_About this task_. Each line below from the one containing "At the r2SCAN" through the one containing "According to PBEsol + Boltzmann transport, I4/mmm" should be output exactly as it stands, and no other line should appear.

_Collected data entries_.
At the LAK + Boltzmann transport level, fcc Cu(111) under a thin melt-quenched TiN layer (layer of 43 atoms per nm², mean of 2 samples, 89 Å² surface cell) (remark: the same calculation in r2SCAN missed its lab check; a learned potential made the layer; so thin a layer can crystallize, which makes the result depend on the cell) shows a 1 - p (0 for a specular surface) of 0.904 and a dρ/d(1/t) per surface in the thick-film limit of 10.62 μΩ cm nm.
According to PBEsol + Boltzmann transport, D022 Al3Ti(112) with one adsorbed H atom per cell (cell cross-section parallel to the surface: 110 Å²) (remark: the same calculation in r2SCAN missed its lab check on pure metals) has a 1 - p (0 for a specular surface) of 0.809, a ⟨Δρ·d⟩ per surface, average over current directions, thick film of 20.41 μΩ cm nm, a (ρ_film − ρ0)·t/2 for a thick film with two identical surfaces, j ∥ [11-1] of 23.19 μΩ cm nm, a (ρ_film − ρ0)·t/2 for a thick film with two identical surfaces, j ∥ [1-10] of 17.65 μΩ cm nm, a σ_diff per defect of 10.5 Å² and a rise in ρd above the clean-surface value, normalised to one defect per nm² of 2.65 μΩ cm nm.
According to LAK + Boltzmann transport, clean, atomically flat CsCl-type OsAl(110) surface (cell cross-section parallel to the surface: 102 Å²) (remark: the same calculation in r2SCAN missed its lab check on pure metals; the bare face reconstructs in this cell) has a 1 - p (0 for a specular surface) of 0.556, a ⟨Δρ·d⟩ per surface, average over current directions, thick film of 6.16 μΩ cm nm, a (ρ_film − ρ0)·t/2 for a thick film with two identical surfaces, j ∥ [001] of 1.54 μΩ cm nm, a (ρ_film − ρ0)·t/2 for a thick film with two identical surfaces, j ∥ [1-10] of 10.79 μΩ cm nm, a degree of diffuse electron scattering 1 - p without relaxation (0 when purely specular) of 0.447 and a (ρ − ρ_bulk)·d per surface of a thick film in the fully diffuse limit of 11.08 μΩ cm nm.
According to LAK + Boltzmann transport, atomically smooth, adsorbate-free Zr-terminated ZrSi(010) with the CrB structure (as-cut d12 = 0.67 Å, second layer (Si), 1x1 surface unit cell) (remark: the same calculation in r2SCAN missed its lab check on pure metals) has a 1 - p (0 for a specular surface) of 0.050, a ⟨Δρ·d⟩ per surface, average over current directions, thick film of 1.76 μΩ cm nm, a (ρ_film − ρ0)·t/2 for a thick film with two identical surfaces, j ∥ [001] of 2.41 μΩ cm nm, a (ρ_film − ρ0)·t/2 for a thick film with two identical surfaces, j ∥ [100] of 1.12 μΩ cm nm, a degree of diffuse electron scattering 1 - p without relaxation (0 when purely specular) of 0.059 and a (ρ − ρ_bulk)·d per surface of a thick film in the fully diffuse limit of 35.02 μΩ cm nm.
At the r2SCAN + Boltzmann transport level, fcc Rh(100) coated with a thin Ta film made by melt-and-quench (layer atom density 26 per nm², sample mean (N = 2), simulation cell area 116 Å²) (remark: this method missed its lab check; a learned potential made the layer; so thin a layer can crystallize, which makes the result depend on the cell) shows a 1 - p (0 for a specular surface) of 0.749 and a dρ/d(1/t) per surface in the thick-film limit of 4.99 μΩ cm nm.
According to PBEsol + Boltzmann transport, I4/mmm Pt2Si(112) with 8.1 O atoms per nm², deposited at random and annealed (mean value from 2 model surfaces, 137 Å² per periodic surface cell) (remark: the same calculation in r2SCAN missed its lab check on pure metals) has a 1 - p (0 for a specular surface) of 0.932, a ⟨Δρ·d⟩ per surface, average over current directions, thick film of 28.13 μΩ cm nm, a (ρ_film − ρ0)·t/2 for a thick film with two identical surfaces, j ∥ [11-1] of 24.24 μΩ cm nm and a (ρ_film − ρ0)·t/2 for a thick film with two identical surfaces, j ∥ [1-10] of 31.99 μΩ cm nm.
At the PBEsol + Boltzmann transport level, thin melt-quenched Al2O3 film on fcc Cu(110) (layer atom density 51 per nm², sample mean (N = 2), simulation cell area 108 Å²) (remark: the same calculation in r2SCAN missed its lab check; a learned potential made the layer) shows a 1 - p (0 for a specular surface) of 0.435, a ⟨Δρ·d⟩ per surface, average over current directions, thick film of 5.70 μΩ cm nm, a (ρ_film − ρ0)·t/2 for a thick film with two identical surfaces, j ∥ [1-10] of 5.80 μΩ cm nm and a (ρ_film − ρ0)·t/2 for a thick film with two identical surfaces, j ∥ [001] of 5.60 μΩ cm nm.
At the LAK + Boltzmann transport level, fcc Cu(100) under a thin melt-quenched SiO2 layer deposited with about 4 extra O atoms per nm² (layer atom density 42 per nm², sample mean (N = 2), simulation cell area 102 Å²) (remark: the same calculation in r2SCAN missed its lab check; a learned potential made the layer) shows a 1 - p (0 for a specular surface) of 0.483 and a dρ/d(1/t) per surface in the thick-film limit of 5.51 μΩ cm nm.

{"formula": "pair of neutral O and Pt atoms in vacuum", "case": "lowest electronic state found, relative to the separate atoms", "xc": "scalar-relativistic MP2", "remark": "not checked against measurements", "energy relative to the separated atoms at R = 0.2 Å [eV]": 9725.7, "energy relative to the separated atoms at R = 0.25 Å [eV]": 6004.8, "energy relative to the separated atoms at R = 0.3 Å [eV]": 3889.5, "energy relative to the separated atoms at R = 0.35 Å [eV]": 2596.9, "energy relative to the separated atoms at R = 0.4 Å [eV]": 1799.5, "energy relative to the separated atoms at R = 0.45 Å [eV]": 1286.4}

_Task output_.
At the r2SCAN + Boltzmann transport level, fcc Rh(100) coated with a thin Ta film made by melt-and-quench (layer atom density 26 per nm², sample mean (N = 2), simulation cell area 116 Å²) (remark: this method missed its lab check; a learned potential made the layer; so thin a layer can crystallize, which makes the result depend on the cell) shows a 1 - p (0 for a specular surface) of 0.749 and a dρ/d(1/t) per surface in the thick-film limit of 4.99 μΩ cm nm.
According to PBEsol + Boltzmann transport, I4/mmm Pt2Si(112) with 8.1 O atoms per nm², deposited at random and annealed (mean value from 2 model surfaces, 137 Å² per periodic surface cell) (remark: the same calculation in r2SCAN missed its lab check on pure metals) has a 1 - p (0 for a specular surface) of 0.932, a ⟨Δρ·d⟩ per surface, average over current directions, thick film of 28.13 μΩ cm nm, a (ρ_film − ρ0)·t/2 for a thick film with two identical surfaces, j ∥ [11-1] of 24.24 μΩ cm nm and a (ρ_film − ρ0)·t/2 for a thick film with two identical surfaces, j ∥ [1-10] of 31.99 μΩ cm nm.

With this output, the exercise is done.